▶ Task details
Every line in the listing below that holds the word "next" should be returned.

▶ Material for this exercise
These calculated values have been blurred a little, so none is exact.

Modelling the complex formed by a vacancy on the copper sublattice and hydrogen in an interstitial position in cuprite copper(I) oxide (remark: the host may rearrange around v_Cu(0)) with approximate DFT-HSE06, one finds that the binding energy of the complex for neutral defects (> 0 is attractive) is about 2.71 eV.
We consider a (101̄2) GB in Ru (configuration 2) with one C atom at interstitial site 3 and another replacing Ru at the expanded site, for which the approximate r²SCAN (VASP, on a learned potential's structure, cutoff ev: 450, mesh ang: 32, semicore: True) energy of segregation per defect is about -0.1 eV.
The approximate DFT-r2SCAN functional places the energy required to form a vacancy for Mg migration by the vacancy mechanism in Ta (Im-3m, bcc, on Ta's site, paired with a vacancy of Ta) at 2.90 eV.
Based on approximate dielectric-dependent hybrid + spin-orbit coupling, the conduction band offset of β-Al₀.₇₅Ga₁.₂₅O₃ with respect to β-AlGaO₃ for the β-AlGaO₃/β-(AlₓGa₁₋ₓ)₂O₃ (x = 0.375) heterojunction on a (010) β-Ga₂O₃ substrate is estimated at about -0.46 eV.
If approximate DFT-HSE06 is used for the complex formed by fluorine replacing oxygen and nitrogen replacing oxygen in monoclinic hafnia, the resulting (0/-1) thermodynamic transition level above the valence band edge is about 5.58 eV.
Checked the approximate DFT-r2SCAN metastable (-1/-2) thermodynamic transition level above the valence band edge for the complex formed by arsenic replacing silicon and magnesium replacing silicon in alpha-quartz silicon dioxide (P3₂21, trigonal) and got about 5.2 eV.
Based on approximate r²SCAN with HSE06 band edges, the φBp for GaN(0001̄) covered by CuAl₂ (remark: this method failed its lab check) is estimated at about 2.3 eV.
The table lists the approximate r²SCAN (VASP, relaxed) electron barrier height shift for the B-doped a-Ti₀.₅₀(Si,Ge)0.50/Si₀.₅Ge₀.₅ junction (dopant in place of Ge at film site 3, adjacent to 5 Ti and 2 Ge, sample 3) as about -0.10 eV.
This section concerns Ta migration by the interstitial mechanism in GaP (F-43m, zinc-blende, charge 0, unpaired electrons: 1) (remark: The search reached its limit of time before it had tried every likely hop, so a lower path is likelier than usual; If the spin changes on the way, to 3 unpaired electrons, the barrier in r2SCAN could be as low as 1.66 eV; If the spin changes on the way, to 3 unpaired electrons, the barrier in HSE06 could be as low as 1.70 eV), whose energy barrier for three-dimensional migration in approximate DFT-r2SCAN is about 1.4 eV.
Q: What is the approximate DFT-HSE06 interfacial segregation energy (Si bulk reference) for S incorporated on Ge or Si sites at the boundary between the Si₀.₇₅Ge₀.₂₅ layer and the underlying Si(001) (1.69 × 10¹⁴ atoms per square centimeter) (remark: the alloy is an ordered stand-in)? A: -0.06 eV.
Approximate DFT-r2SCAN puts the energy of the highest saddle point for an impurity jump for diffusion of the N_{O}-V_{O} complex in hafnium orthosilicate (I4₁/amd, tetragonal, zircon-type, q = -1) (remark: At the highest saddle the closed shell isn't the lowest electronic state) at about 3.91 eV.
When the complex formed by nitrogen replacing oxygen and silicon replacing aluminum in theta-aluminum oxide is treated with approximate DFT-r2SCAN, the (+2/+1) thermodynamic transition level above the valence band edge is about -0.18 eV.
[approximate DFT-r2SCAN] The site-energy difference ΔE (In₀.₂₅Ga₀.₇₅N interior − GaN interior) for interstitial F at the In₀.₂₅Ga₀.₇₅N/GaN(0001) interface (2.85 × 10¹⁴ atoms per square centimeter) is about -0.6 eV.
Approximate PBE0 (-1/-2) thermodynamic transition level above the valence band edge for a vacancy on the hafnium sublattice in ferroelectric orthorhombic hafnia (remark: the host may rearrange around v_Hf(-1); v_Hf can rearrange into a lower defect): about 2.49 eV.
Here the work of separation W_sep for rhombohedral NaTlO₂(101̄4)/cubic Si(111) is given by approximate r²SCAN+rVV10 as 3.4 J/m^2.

* * *

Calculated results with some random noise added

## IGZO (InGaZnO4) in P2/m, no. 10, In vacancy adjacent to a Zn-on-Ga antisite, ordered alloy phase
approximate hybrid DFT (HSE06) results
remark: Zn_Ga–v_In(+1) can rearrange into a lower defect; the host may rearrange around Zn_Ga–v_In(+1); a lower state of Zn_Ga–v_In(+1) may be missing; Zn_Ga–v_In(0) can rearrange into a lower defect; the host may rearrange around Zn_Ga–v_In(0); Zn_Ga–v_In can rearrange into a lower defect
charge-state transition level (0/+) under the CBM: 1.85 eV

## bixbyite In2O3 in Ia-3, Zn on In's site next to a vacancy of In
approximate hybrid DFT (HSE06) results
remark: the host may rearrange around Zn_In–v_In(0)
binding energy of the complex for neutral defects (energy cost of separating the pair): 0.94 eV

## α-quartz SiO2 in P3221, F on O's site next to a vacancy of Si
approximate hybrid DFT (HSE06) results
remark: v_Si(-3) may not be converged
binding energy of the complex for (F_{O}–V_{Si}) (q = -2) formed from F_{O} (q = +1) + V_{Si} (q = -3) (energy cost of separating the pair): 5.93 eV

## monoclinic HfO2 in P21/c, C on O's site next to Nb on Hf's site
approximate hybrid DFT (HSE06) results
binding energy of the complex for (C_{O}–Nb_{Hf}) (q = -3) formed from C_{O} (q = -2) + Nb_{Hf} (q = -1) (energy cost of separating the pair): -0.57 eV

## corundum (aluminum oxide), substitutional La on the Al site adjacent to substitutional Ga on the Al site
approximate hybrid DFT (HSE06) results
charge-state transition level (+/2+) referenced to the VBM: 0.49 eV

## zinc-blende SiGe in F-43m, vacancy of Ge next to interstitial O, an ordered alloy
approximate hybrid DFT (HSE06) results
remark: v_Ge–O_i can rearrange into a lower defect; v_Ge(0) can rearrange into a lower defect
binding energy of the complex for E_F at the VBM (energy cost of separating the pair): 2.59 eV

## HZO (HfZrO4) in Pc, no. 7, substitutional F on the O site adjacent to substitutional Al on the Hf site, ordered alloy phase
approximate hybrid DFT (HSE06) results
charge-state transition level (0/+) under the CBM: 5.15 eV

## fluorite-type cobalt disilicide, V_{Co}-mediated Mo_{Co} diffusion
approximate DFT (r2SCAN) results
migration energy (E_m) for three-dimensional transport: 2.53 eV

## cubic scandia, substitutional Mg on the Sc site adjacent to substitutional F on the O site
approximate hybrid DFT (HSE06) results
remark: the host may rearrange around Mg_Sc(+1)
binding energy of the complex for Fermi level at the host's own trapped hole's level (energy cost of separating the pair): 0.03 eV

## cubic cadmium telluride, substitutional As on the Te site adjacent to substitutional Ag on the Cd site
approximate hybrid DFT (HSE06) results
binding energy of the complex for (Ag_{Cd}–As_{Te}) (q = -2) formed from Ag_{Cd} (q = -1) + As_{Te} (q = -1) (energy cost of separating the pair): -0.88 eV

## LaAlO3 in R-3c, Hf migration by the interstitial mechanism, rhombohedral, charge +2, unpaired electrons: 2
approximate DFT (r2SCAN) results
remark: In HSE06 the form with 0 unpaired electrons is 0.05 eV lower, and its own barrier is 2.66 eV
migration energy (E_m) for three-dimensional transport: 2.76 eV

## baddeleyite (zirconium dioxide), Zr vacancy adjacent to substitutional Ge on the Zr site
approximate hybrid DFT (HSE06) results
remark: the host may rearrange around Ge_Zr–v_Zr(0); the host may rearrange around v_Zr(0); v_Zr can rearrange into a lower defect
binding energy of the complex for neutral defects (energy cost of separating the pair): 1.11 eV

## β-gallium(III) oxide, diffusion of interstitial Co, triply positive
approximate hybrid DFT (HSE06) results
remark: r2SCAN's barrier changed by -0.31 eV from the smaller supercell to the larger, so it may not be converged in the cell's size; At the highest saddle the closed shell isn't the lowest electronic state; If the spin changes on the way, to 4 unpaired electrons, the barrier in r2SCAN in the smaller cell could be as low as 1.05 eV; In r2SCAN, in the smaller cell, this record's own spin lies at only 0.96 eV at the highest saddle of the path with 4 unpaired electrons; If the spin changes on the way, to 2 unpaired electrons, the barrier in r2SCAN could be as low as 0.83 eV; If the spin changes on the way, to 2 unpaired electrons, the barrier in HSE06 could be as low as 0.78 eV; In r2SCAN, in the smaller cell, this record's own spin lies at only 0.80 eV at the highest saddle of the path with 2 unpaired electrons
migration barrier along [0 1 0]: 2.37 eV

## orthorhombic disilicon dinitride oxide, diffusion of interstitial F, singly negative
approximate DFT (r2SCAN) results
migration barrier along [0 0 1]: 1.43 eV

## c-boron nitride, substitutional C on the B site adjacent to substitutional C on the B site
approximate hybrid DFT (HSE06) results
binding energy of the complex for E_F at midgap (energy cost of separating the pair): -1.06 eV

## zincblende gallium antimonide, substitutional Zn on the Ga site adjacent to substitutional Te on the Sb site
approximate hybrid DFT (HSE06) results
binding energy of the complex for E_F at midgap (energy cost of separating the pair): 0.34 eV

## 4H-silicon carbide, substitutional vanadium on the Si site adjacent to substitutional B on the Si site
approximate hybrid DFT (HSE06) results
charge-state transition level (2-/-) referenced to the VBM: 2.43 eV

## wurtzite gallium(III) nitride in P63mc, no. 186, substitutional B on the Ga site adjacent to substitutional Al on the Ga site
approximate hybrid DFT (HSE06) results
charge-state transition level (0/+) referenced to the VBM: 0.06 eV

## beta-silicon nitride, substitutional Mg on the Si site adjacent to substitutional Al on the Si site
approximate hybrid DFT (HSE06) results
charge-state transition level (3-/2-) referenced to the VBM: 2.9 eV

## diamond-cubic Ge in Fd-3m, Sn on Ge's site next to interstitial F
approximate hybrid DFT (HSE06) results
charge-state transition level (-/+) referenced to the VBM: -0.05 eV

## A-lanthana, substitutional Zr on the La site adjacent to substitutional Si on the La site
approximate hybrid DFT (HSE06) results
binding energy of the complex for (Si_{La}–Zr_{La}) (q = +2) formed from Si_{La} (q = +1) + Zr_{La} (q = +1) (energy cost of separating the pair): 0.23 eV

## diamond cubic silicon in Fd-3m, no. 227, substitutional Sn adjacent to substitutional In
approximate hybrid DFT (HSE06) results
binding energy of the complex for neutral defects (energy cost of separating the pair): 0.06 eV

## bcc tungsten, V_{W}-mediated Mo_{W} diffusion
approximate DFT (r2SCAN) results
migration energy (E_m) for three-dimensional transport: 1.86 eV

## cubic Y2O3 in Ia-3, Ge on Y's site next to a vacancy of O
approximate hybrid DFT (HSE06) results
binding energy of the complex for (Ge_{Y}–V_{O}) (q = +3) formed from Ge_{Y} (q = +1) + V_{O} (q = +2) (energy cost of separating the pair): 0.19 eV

▶ Answer to this problem
## bixbyite In2O3 in Ia-3, Zn on In's site next to a vacancy of In
## α-quartz SiO2 in P3221, F on O's site next to a vacancy of Si
## monoclinic HfO2 in P21/c, C on O's site next to Nb on Hf's site
## zinc-blende SiGe in F-43m, vacancy of Ge next to interstitial O, an ordered alloy
## diamond-cubic Ge in Fd-3m, Sn on Ge's site next to interstitial F
## cubic Y2O3 in Ia-3, Ge on Y's site next to a vacancy of O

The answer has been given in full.